■ Exercise description: In the records that follow, find the line with "ML-r2SCAN+rVV10 run on ZnIn2SiAs4"; from there, retype every line exactly through the line with "ML-r2SCAN+rVV10 run on Sr3OTe2", which also belongs to the answer.

■ Supplied records:

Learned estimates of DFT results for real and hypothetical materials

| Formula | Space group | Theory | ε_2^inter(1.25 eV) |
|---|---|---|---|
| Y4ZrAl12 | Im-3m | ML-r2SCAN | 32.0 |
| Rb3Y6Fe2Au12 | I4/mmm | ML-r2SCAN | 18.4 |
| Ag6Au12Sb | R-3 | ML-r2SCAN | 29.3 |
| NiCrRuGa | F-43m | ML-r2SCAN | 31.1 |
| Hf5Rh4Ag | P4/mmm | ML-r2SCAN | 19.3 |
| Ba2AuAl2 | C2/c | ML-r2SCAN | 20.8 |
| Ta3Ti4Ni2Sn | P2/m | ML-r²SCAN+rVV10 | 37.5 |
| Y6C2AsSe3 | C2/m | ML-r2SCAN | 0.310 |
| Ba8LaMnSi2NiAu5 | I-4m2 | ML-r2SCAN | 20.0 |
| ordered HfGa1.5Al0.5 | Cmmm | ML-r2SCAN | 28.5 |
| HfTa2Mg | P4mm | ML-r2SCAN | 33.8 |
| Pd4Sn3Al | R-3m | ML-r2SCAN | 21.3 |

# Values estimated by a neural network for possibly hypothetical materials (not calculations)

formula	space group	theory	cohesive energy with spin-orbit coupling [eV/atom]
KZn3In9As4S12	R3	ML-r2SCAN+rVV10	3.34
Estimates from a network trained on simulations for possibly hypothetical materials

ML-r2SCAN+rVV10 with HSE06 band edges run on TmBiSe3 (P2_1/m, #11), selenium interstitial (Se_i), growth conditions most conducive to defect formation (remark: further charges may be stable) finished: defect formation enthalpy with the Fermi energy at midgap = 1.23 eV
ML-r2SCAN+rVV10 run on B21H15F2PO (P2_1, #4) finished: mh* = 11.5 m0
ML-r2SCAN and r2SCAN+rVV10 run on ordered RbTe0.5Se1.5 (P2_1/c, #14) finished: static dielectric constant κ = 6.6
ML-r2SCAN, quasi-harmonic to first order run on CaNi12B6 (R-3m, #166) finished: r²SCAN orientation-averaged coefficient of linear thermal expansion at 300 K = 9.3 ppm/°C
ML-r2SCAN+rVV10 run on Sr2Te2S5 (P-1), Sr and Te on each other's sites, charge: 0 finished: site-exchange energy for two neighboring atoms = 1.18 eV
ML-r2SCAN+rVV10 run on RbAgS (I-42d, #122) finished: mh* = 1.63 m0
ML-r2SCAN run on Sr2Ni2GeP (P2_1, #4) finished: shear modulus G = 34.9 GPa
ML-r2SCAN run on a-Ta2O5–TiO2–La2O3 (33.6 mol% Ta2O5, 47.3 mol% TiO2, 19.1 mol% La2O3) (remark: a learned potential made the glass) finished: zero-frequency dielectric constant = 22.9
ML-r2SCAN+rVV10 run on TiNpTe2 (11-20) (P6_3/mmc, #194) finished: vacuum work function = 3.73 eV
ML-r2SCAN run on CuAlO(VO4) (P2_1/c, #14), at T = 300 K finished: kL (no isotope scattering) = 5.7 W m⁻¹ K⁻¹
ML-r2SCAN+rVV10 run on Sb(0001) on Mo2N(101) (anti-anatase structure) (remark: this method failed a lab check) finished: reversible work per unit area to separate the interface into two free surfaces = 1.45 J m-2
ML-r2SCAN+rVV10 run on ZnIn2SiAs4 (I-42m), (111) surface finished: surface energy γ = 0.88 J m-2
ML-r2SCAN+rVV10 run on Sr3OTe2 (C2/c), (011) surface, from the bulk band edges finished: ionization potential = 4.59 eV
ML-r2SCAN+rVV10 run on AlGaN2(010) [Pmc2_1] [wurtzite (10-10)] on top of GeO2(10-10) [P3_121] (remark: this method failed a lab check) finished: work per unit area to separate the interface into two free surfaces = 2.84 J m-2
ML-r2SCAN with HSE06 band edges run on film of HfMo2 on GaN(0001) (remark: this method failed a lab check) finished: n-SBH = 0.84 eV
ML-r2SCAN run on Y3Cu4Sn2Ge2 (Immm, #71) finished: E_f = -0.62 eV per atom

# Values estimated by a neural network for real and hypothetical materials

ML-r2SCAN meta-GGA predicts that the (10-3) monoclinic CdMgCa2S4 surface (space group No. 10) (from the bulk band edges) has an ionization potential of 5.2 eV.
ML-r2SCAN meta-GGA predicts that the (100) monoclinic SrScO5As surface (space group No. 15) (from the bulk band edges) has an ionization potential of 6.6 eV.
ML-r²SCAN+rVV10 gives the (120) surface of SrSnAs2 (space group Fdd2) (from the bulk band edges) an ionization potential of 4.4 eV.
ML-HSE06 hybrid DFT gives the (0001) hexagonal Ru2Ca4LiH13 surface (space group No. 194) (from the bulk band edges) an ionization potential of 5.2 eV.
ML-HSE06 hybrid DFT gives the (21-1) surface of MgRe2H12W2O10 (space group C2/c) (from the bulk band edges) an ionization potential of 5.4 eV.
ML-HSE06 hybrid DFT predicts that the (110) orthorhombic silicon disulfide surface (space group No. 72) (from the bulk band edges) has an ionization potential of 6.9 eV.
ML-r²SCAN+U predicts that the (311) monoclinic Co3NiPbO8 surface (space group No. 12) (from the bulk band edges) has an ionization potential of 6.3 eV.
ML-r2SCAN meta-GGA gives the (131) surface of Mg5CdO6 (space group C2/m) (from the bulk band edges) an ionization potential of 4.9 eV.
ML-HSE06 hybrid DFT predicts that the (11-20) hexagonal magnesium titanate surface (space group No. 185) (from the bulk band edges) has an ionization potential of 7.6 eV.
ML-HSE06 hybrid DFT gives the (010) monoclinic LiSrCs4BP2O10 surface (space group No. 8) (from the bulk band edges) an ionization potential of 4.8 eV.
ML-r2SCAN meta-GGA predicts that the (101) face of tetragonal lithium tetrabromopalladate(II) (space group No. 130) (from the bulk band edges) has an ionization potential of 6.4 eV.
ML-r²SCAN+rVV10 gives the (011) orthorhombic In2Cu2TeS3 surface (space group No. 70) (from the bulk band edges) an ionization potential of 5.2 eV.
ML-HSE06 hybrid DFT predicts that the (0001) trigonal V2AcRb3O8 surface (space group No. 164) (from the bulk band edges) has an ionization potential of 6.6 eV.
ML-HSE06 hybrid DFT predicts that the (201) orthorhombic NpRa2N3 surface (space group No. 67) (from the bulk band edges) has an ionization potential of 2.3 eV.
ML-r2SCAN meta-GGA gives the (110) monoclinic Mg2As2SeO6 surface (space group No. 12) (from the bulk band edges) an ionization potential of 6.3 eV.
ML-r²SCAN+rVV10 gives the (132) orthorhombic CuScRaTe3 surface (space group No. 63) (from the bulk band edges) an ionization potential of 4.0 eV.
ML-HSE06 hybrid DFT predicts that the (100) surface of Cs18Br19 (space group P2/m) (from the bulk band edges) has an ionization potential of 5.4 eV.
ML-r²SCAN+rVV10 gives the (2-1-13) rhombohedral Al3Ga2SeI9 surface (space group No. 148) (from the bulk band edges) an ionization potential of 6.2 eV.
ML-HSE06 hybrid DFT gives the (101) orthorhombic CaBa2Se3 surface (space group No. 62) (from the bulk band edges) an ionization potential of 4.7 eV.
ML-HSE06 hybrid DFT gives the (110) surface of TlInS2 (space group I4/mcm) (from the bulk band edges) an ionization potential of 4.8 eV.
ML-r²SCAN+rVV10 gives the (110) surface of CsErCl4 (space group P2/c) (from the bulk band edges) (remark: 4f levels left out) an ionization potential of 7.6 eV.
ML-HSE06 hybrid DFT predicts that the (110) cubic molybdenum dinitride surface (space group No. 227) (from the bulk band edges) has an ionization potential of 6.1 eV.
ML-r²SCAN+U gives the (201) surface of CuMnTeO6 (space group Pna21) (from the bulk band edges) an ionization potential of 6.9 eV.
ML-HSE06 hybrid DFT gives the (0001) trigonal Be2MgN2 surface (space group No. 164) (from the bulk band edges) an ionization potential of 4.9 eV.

...

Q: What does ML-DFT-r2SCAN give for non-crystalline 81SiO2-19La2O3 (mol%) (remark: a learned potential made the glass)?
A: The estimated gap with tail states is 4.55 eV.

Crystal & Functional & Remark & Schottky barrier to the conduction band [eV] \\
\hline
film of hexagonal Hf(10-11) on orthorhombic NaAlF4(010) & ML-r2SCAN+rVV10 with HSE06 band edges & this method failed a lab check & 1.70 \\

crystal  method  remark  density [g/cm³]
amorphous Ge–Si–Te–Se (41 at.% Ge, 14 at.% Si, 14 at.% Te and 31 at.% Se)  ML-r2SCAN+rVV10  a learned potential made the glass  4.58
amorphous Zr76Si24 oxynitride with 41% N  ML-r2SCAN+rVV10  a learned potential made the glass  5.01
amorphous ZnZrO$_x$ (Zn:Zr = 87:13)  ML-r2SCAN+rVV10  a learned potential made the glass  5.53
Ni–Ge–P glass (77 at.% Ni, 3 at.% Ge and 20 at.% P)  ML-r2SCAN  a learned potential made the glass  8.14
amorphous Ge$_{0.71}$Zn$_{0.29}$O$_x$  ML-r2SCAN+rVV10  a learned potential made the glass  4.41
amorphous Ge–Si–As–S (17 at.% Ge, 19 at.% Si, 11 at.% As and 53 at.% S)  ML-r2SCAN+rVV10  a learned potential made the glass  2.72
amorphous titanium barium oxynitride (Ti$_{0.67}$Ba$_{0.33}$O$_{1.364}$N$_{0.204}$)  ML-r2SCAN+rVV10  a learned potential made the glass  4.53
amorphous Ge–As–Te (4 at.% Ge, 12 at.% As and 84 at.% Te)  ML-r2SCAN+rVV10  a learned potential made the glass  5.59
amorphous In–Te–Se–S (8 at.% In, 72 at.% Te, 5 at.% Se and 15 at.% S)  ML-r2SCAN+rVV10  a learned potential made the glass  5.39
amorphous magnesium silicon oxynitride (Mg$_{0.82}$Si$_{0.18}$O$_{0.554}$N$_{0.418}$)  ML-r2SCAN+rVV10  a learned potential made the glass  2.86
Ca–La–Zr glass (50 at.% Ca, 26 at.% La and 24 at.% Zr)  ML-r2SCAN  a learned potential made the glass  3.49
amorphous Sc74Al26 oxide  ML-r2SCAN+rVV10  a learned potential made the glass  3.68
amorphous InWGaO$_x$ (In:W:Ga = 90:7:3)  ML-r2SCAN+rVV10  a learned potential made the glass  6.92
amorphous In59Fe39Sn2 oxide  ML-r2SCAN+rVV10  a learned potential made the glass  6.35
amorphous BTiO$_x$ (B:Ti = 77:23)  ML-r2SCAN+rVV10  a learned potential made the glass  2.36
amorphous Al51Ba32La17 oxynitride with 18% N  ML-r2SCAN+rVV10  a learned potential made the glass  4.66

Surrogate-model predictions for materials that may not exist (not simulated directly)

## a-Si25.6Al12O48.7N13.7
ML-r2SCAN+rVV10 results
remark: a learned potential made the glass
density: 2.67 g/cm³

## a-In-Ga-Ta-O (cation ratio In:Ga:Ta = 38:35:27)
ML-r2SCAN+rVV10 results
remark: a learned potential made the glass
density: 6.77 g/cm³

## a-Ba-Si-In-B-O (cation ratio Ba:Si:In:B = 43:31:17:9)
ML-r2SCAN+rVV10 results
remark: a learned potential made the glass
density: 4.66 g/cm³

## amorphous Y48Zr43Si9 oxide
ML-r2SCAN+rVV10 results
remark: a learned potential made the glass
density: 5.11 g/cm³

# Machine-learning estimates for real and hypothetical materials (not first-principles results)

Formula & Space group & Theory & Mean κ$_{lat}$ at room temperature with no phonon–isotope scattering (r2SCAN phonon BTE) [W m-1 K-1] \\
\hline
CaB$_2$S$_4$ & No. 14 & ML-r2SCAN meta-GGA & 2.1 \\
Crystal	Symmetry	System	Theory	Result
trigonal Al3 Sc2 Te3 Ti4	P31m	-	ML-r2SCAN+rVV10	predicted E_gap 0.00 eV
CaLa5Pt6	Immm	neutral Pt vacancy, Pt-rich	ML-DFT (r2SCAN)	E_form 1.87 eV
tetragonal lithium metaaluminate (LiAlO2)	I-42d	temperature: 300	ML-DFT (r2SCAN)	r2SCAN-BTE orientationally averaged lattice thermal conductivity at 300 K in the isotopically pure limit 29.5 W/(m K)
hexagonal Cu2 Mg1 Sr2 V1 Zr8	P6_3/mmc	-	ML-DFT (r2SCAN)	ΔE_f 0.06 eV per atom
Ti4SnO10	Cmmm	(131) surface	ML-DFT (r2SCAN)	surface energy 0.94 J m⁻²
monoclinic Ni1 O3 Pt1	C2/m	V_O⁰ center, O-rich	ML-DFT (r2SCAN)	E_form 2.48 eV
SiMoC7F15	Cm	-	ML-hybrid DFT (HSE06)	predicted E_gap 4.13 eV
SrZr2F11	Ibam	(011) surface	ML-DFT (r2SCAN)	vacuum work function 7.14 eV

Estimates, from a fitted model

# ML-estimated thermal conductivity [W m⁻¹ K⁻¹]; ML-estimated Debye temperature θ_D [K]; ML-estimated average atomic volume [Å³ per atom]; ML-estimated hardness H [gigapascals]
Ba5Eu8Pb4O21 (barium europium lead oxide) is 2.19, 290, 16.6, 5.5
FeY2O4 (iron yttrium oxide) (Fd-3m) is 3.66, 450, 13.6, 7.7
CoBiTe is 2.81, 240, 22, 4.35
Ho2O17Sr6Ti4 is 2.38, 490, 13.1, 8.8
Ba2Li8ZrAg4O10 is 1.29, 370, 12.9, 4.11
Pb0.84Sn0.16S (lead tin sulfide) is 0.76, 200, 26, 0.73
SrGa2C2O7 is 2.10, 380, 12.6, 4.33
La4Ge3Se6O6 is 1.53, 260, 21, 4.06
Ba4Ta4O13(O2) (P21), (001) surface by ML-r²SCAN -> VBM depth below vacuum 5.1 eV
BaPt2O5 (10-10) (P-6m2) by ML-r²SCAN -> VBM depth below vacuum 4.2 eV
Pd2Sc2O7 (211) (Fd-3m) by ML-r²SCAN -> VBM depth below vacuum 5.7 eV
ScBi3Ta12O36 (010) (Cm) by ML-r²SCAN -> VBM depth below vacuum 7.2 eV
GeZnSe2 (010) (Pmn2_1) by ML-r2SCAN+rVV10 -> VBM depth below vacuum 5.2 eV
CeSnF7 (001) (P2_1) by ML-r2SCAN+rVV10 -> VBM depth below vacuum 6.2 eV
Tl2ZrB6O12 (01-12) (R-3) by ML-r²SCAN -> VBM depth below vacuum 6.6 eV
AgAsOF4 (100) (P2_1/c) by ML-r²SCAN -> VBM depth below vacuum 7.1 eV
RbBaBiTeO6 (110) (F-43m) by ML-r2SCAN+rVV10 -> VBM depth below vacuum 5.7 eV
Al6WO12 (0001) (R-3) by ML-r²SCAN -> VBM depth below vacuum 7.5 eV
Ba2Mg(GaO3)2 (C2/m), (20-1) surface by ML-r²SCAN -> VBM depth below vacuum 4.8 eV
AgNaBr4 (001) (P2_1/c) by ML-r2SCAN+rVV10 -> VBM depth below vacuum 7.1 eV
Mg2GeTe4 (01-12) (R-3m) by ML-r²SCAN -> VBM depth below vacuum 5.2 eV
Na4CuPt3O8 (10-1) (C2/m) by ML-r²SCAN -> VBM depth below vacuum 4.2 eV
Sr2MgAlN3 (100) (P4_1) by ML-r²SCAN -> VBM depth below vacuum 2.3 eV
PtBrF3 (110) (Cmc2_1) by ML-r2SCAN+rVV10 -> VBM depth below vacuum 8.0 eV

■ Solution for this task:
ML-r2SCAN+rVV10 run on ZnIn2SiAs4 (I-42m), (111) surface finished: surface energy γ = 0.88 J m-2
ML-r2SCAN+rVV10 run on Sr3OTe2 (C2/c), (011) surface, from the bulk band edges finished: ionization potential = 4.59 eV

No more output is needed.